■ Task requirements ■
In the entries below, find the line with "We ran r2SCAN-D4//ωB97X-D3(BJ)" and the line with "We ran DFT-r2SCAN". Print those two and everything between them exactly, and nothing else.

■ Excerpted data ■
========================
Computed values

beta-Ga2O3 (space group C2/m), N on O's site next to a vacancy of O, charge -1, at a 4-fold site of O and a 3-fold site of O, C1 symmetry / PBEsol at r2SCAN's lattice / defect bond length d_N-Ga (shortest): 1.857 Å
bixbyite indium oxide, Ga–N complex (Ga(In)–N(O)), charge state -1, C1 symmetry / PBEsol at r2SCAN's lattice / N–Ga bond length at the defect: 1.976 Å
HgSr2Ge(110) surface in Fm-3m, no. 225 (slab thickness = 13.6 Å) was studied in HSE06 (remark: doubtful), where its WF equals 3.00 eV. PtRhScY(110) surface in P4mm, no. 99 (slab thickness = 7.0 Å) was studied in HSE06, where its WF equals 3.63 eV. Neutral Va(Zr) in a sheet of VZrTe4 (36-site supercell) was studied in r2SCAN+rVV10, where its WF equals 5.34 eV. BiAu3Mg2(101) surface in P4/mmm, no. 123 (slab thickness = 12.7 Å) was studied in HSE06, where its WF equals 3.75 eV.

DFT results

Formula	System	Functional	Remark	Mean reaction energy (from zero up to this coverage) [eV]	Mean reaction energy (from 4.8 per nm² up to this coverage) [eV]
initially bare Mo(110), after adsorbing 7.2 S per nm²	reaction 1/2 S2(g) → S(surface), 0.84 nm² cell	RPBE//r²SCAN+rVV10	r2SCAN+rVV10 missed its lab check	-3.12	-2.76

Computed values

Mg₅Pb₃S₄Se₂Te₂ in #107; hybrid DFT (HSE06); density of states within about 0.4 eV of the Fermi energy: 0.023 states/eV per atom
Ag3AuO6 in P1; DFT (r2SCAN); electron effective mass: 0.89 mₑ
VCrFe₂ in #216, (110) facet, 6.0 Å thick film; AM05 (remark: doubtful); magnetic moment: 0.66 μB per atom
Sr₃YZn₄ in #123, (110) facet, 10.6 Å thick film; hybrid DFT (HSE06); work function Φ: 2.94 eV
VOF in #92, (001) facet, 9.1 Å thick film; DFT (r2SCAN); IP: 3.93 eV
orthorhombic CaZrO₃, (001) facet, 8.3 Å thick film; hybrid DFT (HSE06); surface energy γ: 1.25 J m-2
MnNi₂Ga₃ in #123, (110) facet, 7.7 Å thick film; N12 (remark: doubtful: it includes the strain energy of another functional's geometry); surface energy γ: 1.56 J m-2
Sc₃GaO in #194, substitutional In impurity at the Ga site, substituted fraction x = 1/6; r²SCAN+SOC; energy of substitution: 0.13 eV
MgNi₄Ag₄ in #139; SevenNet-l3i5 (machine-learned potential); elastic stiffness constant C44: 54.35 GPa; highest phonon frequency at q = 0 for the cell used in the calculation: 280.3 cm^-1; Poisson's ratio (Voigt–Reuss–Hill average): 0.366; longitudinal acoustic velocity (polycrystalline average): 4.377 km s⁻¹; S-wave velocity of the polycrystalline material: 2.014 km s⁻¹; ΘD (elastic): 274.0 K
AgGaO2 in Pna21, (010) surface, 14.2 Å film; DFT-PBEsol; electron affinity: 6.43 eV
MoPt₃Pd₃ in #176, (0001) facet, 6.7 Å thick film; hybrid DFT (HSE06); work function Φ: 5.21 eV
BaGa₂Al₄, (110)-oriented film, film thickness ~9 Å, plane indexed on the ordered lattice, In replacing the outermost Ga atoms; DFT (r2SCAN) (remark: doubtful); density of states within about 0.2 eV of the Fermi energy: 0.329 states/eV per atom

* KBa3 (Fm-3m): PBEsol average volume per atom 61.4 Å3/atom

DFT results

A top Zn atom (originally bonded to 3 O) carrying 2 OCH3 (the surface has 2 H on its O atoms) on pristine wurtzite ZnO(10-10) (1.34 nm² supercell) was studied in r2SCAN+rVV10, where its Bader atomic charge of Zn equals 1.32 e, its total Bader charge on the ligands equals -1.31 e, its outward displacement of the Zn atom equals 0.37 Å, its shortest Zn–surface bond length equals 1.95 Å and its number of unbroken bonds between the Zn atom and the surface equals 2.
Calculated properties

Task: estimate the vdW-DF result for In4Al3As2P5 (R3m, no. 160) (remark: doubtful: it includes the strain energy of another functional's geometry).
Answer: E_f -0.39 eV atom⁻¹

Task: estimate the LDA result for CuInSnTe3Se (P1, no. 1).
Answer: E_f -0.21 eV atom⁻¹

Q: What does LDA give for Sr2Sn (Fm-3m)?
A: The E_f is -0.64 eV atom⁻¹.

Q: What does LDA give for orthorhombic perovskite YInO3 (remark: doubtful: it includes the strain energy of another functional's geometry)?
A: The E_f is -2.83 eV atom⁻¹.

Q: What does PET-OMat-S (machine-learned potential) give for La2AsTe (P4/mmm, no. 123)?
A: The E_f is -1.58 eV atom⁻¹.

Q: What does r2SCAN give for Ba2Sc2P2C (I4/mmm, no. 139)?
A: The E_f is -1.16 eV atom⁻¹.

Q: What does PET-OMAD-S (machine-learned potential) give for KSiH3 (P21/m)?
A: The E_f is -0.16 eV atom⁻¹.

Task: estimate the PBEsol result for Zr2AlB6 (R-3m, no. 166).
Answer: E_f -0.69 eV atom⁻¹

Task: estimate the r2SCAN result for Ba2SrGa2O6 (C2/m, no. 12).
Answer: E_f -2.50 eV atom⁻¹

Q: What does r2SCAN+SOC give for ordered Zr0.5Ti0.5C (Pmmn, no. 59)?
A: The E_f is -0.98 eV atom⁻¹.

Q: What does PBEsol give for In5AlSb4As2 (P3m1, no. 156)?
A: The E_f is -0.08 eV atom⁻¹.

Task: estimate the r2SCAN+D4 result for Cd3ZnHgSe3Te2 (Cm) (remark: doubtful: it includes the strain energy of another functional's geometry).
Answer: E_f -0.57 eV atom⁻¹

Q: What does PBEsol give for Ga3AlN3As (Pm, no. 6)?
A: The E_f is -0.44 eV atom⁻¹.

Task: estimate the rVV10 result for Ca2Ga2S5 (P-3m1, no. 164).
Answer: E_f -1.44 eV atom⁻¹

Q: What does r2SCAN+rVV10 give for Ge2SSe2Te (P3m1, no. 156)?
A: The E_f is -0.11 eV atom⁻¹.

Q: What does vdW-DF-cx give for CaPdAl6 (P4/mmm)?
A: The E_f is -0.38 eV atom⁻¹.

V3BN [Cmcm], spin-orbit: if heavy by linear response in r2SCAN -> electron-phonon coupling constant λ 0.40
Ti3Nb2C3N2 [P-3m1] by linear response in r2SCAN -> electron-phonon coupling constant λ 0.76
Li4Cu3 [P6/mmm], spin-orbit: if heavy by linear response in r2SCAN -> electron-phonon coupling constant λ 0.37
palladium triphosphide [Im-3], spin-orbit: if heavy by linear response in r2SCAN -> electron-phonon coupling constant λ 0.65
yttrium monocarbide [C2/m] by linear response in r2SCAN -> electron-phonon coupling constant λ 0.57
calcium subnitride [R-3m] by linear response in r2SCAN -> electron-phonon coupling constant λ 0.10
Ti2V3C5 [R-3m] by linear response in r2SCAN -> electron-phonon coupling constant λ 0.66
ScHf5N5 [C2/m] by linear response in r2SCAN -> electron-phonon coupling constant λ 0.53
scandium dodecaboride [I-42m], spin-orbit: if heavy by linear response in r2SCAN -> electron-phonon coupling constant λ 0.51
Zr6TiN6H2 [R3m] by linear response in r2SCAN -> electron-phonon coupling constant λ 0.61
antiperovskite Ni3ZnN by linear response in PBEsol -> electron-phonon coupling constant λ 1.10
Nb5C4N [C2/m] by linear response in PBEsol -> electron-phonon coupling constant λ 0.94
First-principles data

Sn16RhCu12Ca3O48 in P1 / HSE / density ρ 6.76 g/cm^3 / energy relative to competing phases 56 meV/atom
Ir3Hf5 in P63/mcm / r²SCAN / density ρ 16.24 g/cm^3 / energy relative to competing phases 18 meV/atom / E_coh 7.50 eV/atom / DOS(E_F) 0.87 per eV per atom
Heusler InNi2Mg / revTPSS / density ρ 7.55 g/cm^3 / DOS(E_F) 0.58 per eV per atom
Mn3TaHf2 in P63/mmc / r²SCAN / density ρ 11.67 g/cm^3 / energy relative to competing phases 12 meV/atom / E_coh 5.19 eV/atom / DOS(E_F) 0.75 per eV per atom
α-protactinium metal, non-spin-polarized / r²SCAN / density ρ 15.67 g/cm^3 / E_coh 6.37 eV/atom / DOS(E_F) 2.156 per eV per atom [lab value: Pa (I4/mmm): cohesive energy 606 kJ/mol, or 6.281 eV per atom (0 K); Pa (body-centred tetragonal, I4/mmm): density 15.37 g/cm³ (293 K, X-ray)]
TiLuGe in P4/nmm / r²SCAN / density ρ 8.19 g/cm^3 / energy relative to competing phases -53 meV/atom / E_coh 5.07 eV/atom / DOS(E_F) 0.40 per eV per atom
Ti3CrTe8 in C2/m / r2SCAN+rVV10 / density ρ 6.21 g/cm^3 / energy relative to competing phases 3 meV/atom / E_coh 3.93 eV/atom / DOS(E_F) 0.26 per eV per atom
AlCu4LaH in Pm, non-spin-polarized / r²SCAN / density ρ 7.09 g/cm^3 / E_coh 3.90 eV/atom / DOS(E_F) 0.432 per eV per atom
molybdenum(IV) telluride in Pmn21, non-spin-polarized / r2SCAN+D4 / density ρ 7.40 g/cm^3 / DOS(E_F) 0.207 per eV per atom [lab value: MoTe2 (P63/mmc): density 7.7 g/cm³]
UMg2Rh5 in I4/mmm / r²SCAN / density ρ 10.85 g/cm^3 / energy relative to competing phases 0 meV/atom / E_coh 5.12 eV/atom / DOS(E_F) 0.55 per eV per atom
Co4LaB in P6/mmm / GGA-PBEsol / density ρ 8.58 g/cm^3 / energy relative to competing phases 33 meV/atom / DOS(E_F) 1.07 per eV per atom
Cu7Pu2 in R-3m / r²SCAN / density ρ 11.18 g/cm^3 / energy relative to competing phases 8 meV/atom / E_coh 3.83 eV/atom / DOS(E_F) 0.79 per eV per atom
Sn9HfO20 in C2/m / r²SCAN / density ρ 7.14 g/cm^3 / energy relative to competing phases 11 meV/atom / E_coh 5.14 eV/atom
BiGa2Te in P4/mmm / GGA-PBEsol / density ρ 7.90 g/cm^3 / energy relative to competing phases 104 meV/atom / DOS(E_F) 0.41 per eV per atom
Th6MnTl2 in P-62m / revTPSS / density ρ 12.31 g/cm^3 / DOS(E_F) 0.87 per eV per atom
IrS4 in P21/c / r²SCAN / density ρ 5.31 g/cm^3 / energy relative to competing phases 54 meV/atom / E_coh 4.03 eV/atom / DOS(E_F) 0.45 per eV per atom
L12 ScAl3 in Pm-3m / r²SCAN / density ρ 3.06 g/cm^3 / energy relative to competing phases -83 meV/atom / E_coh 4.18 eV/atom / DOS(E_F) 0.30 per eV per atom [lab value: density 3.032 g/cm³ (X-ray density)]
Pd3Se2 in R32 / r²SCAN / density ρ 8.33 g/cm^3 / energy relative to competing phases 18 meV/atom / DOS(E_F) 0.38 per eV per atom
In3Rh in P42/mnm / r2SCAN+rVV10 / density ρ 8.49 g/cm^3 / energy relative to competing phases -36 meV/atom / E_coh 3.83 eV/atom / DOS(E_F) 0.19 per eV per atom
ZnYCsTe3 in Cmcm / r2SCAN+rVV10 / density ρ 5.21 g/cm^3 / energy relative to competing phases -20 meV/atom / E_coh 3.70 eV/atom [lab value: density 5.229 g/cm³ (orthorhombic, 153 K, calculated from X-ray cell)]
RhCoAs in Pnma / r²SCAN / density ρ 10.13 g/cm^3 / energy relative to competing phases 115 meV/atom / E_coh 4.60 eV/atom / DOS(E_F) 0.52 per eV per atom
Ba3Ge2B6O16 in P-1 / r²SCAN / density ρ 4.54 g/cm^3 / energy relative to competing phases -14 meV/atom / E_coh 6.26 eV/atom
Bi5Ba8S in I-4 / r²SCAN / density ρ 6.16 g/cm^3 / energy relative to competing phases 36 meV/atom / E_coh 3.51 eV/atom / DOS(E_F) 0.63 per eV per atom
Fe2La2Si2C in C2/m / r²SCAN / density ρ 5.92 g/cm^3 / energy relative to competing phases -18 meV/atom / E_coh 5.39 eV/atom / DOS(E_F) 0.23 per eV per atom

Simulation summary

molybdenum diselenide (MoSe2) (P31m) was studied in DD-r²SCANH with spin-orbit coupling, where its bandgap difference (lowest direct − fundamental, DD-r2SCANH) equals 0.07 eV.

Within DD-r²SCANH with spin-orbit coupling, CuAl3P2Se2 (P-4m2) is found to have a bandgap difference (lowest direct − fundamental, DD-r2SCANH) of 0.00 eV.

Within DD-r²SCANH, Ca2BN2H (Pnma) is found to have a bandgap difference (lowest direct − fundamental, DD-r2SCANH) of 0.24 eV.

the rubidium sodium thulium fluoride Rb2NaTmF6 (I4/m) was studied in DD-r²SCANH (remark: 4f levels left out), where its bandgap difference (lowest direct − fundamental, DD-r2SCANH) equals 0.00 eV.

Computed values

We ran r2SCAN meta-GGA on a (001)-oriented surface of monoclinic Fe1 Ni1 Sb4 (P2/m, monoclinic) and found that its γ_surf is 0.9 J/m2. When orthorhombic O7 Ra3 Ti2 (Fmm2, orthorhombic) is calculated with HSE06 hybrid DFT, the cell volume per atom is 15 A^3/atom. When orthorhombic Cd2 Cl6 Sr1 (Pbcn, orthorhombic) is calculated with r2SCAN meta-GGA, the net magnetization is 0.0 μB per atom. When tetragonal Cu2 Ge1 S4 Sr1 (I4̄2m, tetragonal) is calculated with r2SCAN meta-GGA, the ρ_calc is 4.23 g/cc, the energy relative to competing phases is 48 meV atom⁻¹ and the cohesion energy is 4.04 eV per atom. As measured, Cu2 Ge1 S4 Sr1 (trigonal) has a density of 4 g/cm³ (experimental density). When cubic O12 Sr3 Ta4 (Im3̄, cubic) (species: O2) is calculated with r2SCAN meta-GGA, the exothermicity of the O₂ uptake reaction is 9.08 eV per molecule and the O₂ uptake by weight in the first reaction step is 1.4 %. When a (211)-oriented surface of tetragonal Al2 Au1 Zr1 (P4/mmm, tetragonal) is calculated with r2SCAN meta-GGA, the γ_surf is 1.8 J/m2. When NaGe26Te27 (Fm-3m) is calculated with HSEsol, the net magnetization is 0.0 μB per atom. We ran HSEsol on trigonal Ba1 O6 Ta2 (P3̄1m, trigonal) and found that its theoretical smallest valence-to-conduction band separation at the same k-point is 6.12 eV, its theoretical energy gap including spin-orbit interaction is 5.90 eV, its ρ_calc is 7.19 g/cc and its energy relative to competing phases is 12 meV atom⁻¹. Experiment gives Ba1 O6 Ta2 (hexagonal, P6/mmm) a density of 7.65 g/cm³ (experimental density). Experiment gives Ba1 O6 Ta2 (orthorhombic) a band gap of 4.1 eV. Experiment gives Ba1 O6 Ta2 (tetragonal, P4/mbm) a band gap of 3.8 eV. We ran r2SCAN meta-GGA on a (001)-oriented surface of orthorhombic Hf1 Mo1 Tc1 (Cmcm, orthorhombic) and found that its workfunction is 4.4 eV. We ran r2SCAN meta-GGA on Lu2Ni2GaGe3 (Immm) (face: (1 0 0)) and found that its (100) surface energy (lowest-energy termination) is 1.17 J/m2 and its Φ_(100) (most stable termination) is 3.95 eV. We ran r2SCAN meta-GGA on tetragonal Mn1 Pt6 Sb1 (P4/mmm, tetragonal) and found that its heat of formation is -0.4 eV per atom. We ran r2SCAN meta-GGA on orthorhombic La1 Rh1 S3 (Pnma, orthorhombic) and found that its heat of formation is -1.6 eV per atom.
Calculated properties

compound; space group; theory; film's extinction coefficient k at 248 nm; film's refractive index n at 248 nm
AgO3V; R3c; r2SCAN+U with the gap of HSE06, with independent particles; 0.67; 2.48
Bi4O8TeW; Pnc2; r2SCAN with the gap of HSE06, with independent particles; 1.81; 2.77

When adsorbed SiCl3OCH(CH3)2 on the Si termination of C49-TiSi2(021) (indexed with a < c < b) is calculated with rev-vdW-DF2 (remark: this method missed its lab check on binding energies), the harmonic free energy of adsorption at 10 Pa (200 °C) is 0.76 eV, the harmonic free energy of adsorption at 10 Pa (300 °C) is 1.02 eV and the harmonic free energy of adsorption at 10 Pa (400 °C) is 1.28 eV.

Simulation summary

We ran r2SCAN+rVV10 on ML GeSe (structure type: SnS) (at +2% biaxial strain, uniform polarization reversal at fixed lattice, s is the path length over all atoms) (remark: not checked against measurements) and found that its metal polar displacement (armchair, s = 0.2 Å) is 0.55 Å, its metal polar displacement (armchair, s = 0.45 Å) is 0.39 Å, its metal polar displacement (armchair, s = 0.68 Å) is 0.23 Å, its metal polar displacement (armchair, s = 1.06 Å) is 0.03 Å and its metal polar displacement (armchair, s = 1.31 Å) is 0.00 Å.

When a C atom (in C10H9Ru; bonded to H, 2 C and Ru; one of 9 alike) of reacted RuCp2 (split into C10H9Ru (on Co) and H (on Co)) on bare Co(0001) slab (coverage 1.19 per nm²) is calculated with r2SCAN on r2SCAN+rVV10 geometries (remark: other products may be lower; the hole is probably overscreened in this small cell; a charge-transfer final state, so the main line may lie higher), the Bader charge of C with the core hole (hole charge included) is -1.24 e and the Bader electrons gained by the adsorbate upon core-hole creation (overestimates the charge transfer) is 0.57.

When the Si(OH)₂O(SiH₂O)₂ ring + HF₂⁻ reaction (aqueous, Si-O cleavage at Si(OH)₂-O, strained SiO₂ cluster model) (3 further explicit waters, etchant at 1 mol/L, associative path) is calculated with ωB97M-V/SMD//B3LYP-D4 (remark: this method missed its lab check), the ΔG‡(25 °C, largest rise from reactants or any earlier minimum) is 38.4 kJ/mol, the log10 of the pseudo-first-order Eyring rate constant per bond in s⁻¹ at 25 °C and 1 mol/L etchant is 6.1 and the log_10 of the per-bond second-order Eyring rate constant (M⁻¹ s⁻¹) at 25 °C in the dilute limit is 6.1.

We ran r2SCAN-D4//ωB97X-D3(BJ) on the gas-phase dissociative ionization e⁻ + ZrCl3(OSiH3) → ZrCl3⁺ + SiH3O + 2 e⁻ (remark: not checked against measurements) and found that its thermodynamic energy threshold E_thr at 0 K is 13.31 eV.

When YRh2Si [P63/mmc] (r2SCAN structure) is calculated with HSE06 + Boltzmann transport with a constant mean free path (remark: the same calculation in r2SCAN missed its lab check; so anisotropic that a polycrystal's value can lie far from the mean), the apparent carrier concentration from the magnitude of the mean Hall coefficient at 295 K is 0.614 ×10²² cm⁻³.

When an ordered monolayer of the alkyne C8H6 (Si-H* + R-C≡CH → Si-CH=CHR*, R = phenyl) on Si(100)-(2×1):H with one H per dimer Si (3.38 molecules per nm², 2 per cell) is calculated with rev-vdW-DF2 (remark: this kind of calculation missed its lab check; such tilts were far too large), the average inclination of the tails to the substrate normal is 27 degrees.

We ran DFT-r2SCAN on wurtzite AlN with In on 8.33% of the cation sites, with the dopants filling whole columns along c (stress-free, Al44In4N48 cell) and found that its stiffened longitudinal acoustic velocity along c is 10.34 km s⁻¹.

We ran PBE0-D3(BJ)//ωB97X-D3(BJ) on the unimolecular gas-phase decomposition of V(SH)₄ to V(SH)₃ + SH (remark: not checked against measurements) and found that its BDE at 0 K is 2.56 eV.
========================
■ Your response ■
We ran r2SCAN-D4//ωB97X-D3(BJ) on the gas-phase dissociative ionization e⁻ + ZrCl3(OSiH3) → ZrCl3⁺ + SiH3O + 2 e⁻ (remark: not checked against measurements) and found that its thermodynamic energy threshold E_thr at 0 K is 13.31 eV.

When YRh2Si [P63/mmc] (r2SCAN structure) is calculated with HSE06 + Boltzmann transport with a constant mean free path (remark: the same calculation in r2SCAN missed its lab check; so anisotropic that a polycrystal's value can lie far from the mean), the apparent carrier concentration from the magnitude of the mean Hall coefficient at 295 K is 0.614 ×10²² cm⁻³.

When an ordered monolayer of the alkyne C8H6 (Si-H* + R-C≡CH → Si-CH=CHR*, R = phenyl) on Si(100)-(2×1):H with one H per dimer Si (3.38 molecules per nm², 2 per cell) is calculated with rev-vdW-DF2 (remark: this kind of calculation missed its lab check; such tilts were far too large), the average inclination of the tails to the substrate normal is 27 degrees.

We ran DFT-r2SCAN on wurtzite AlN with In on 8.33% of the cation sites, with the dopants filling whole columns along c (stress-free, Al44In4N48 cell) and found that its stiffened longitudinal acoustic velocity along c is 10.34 km s⁻¹.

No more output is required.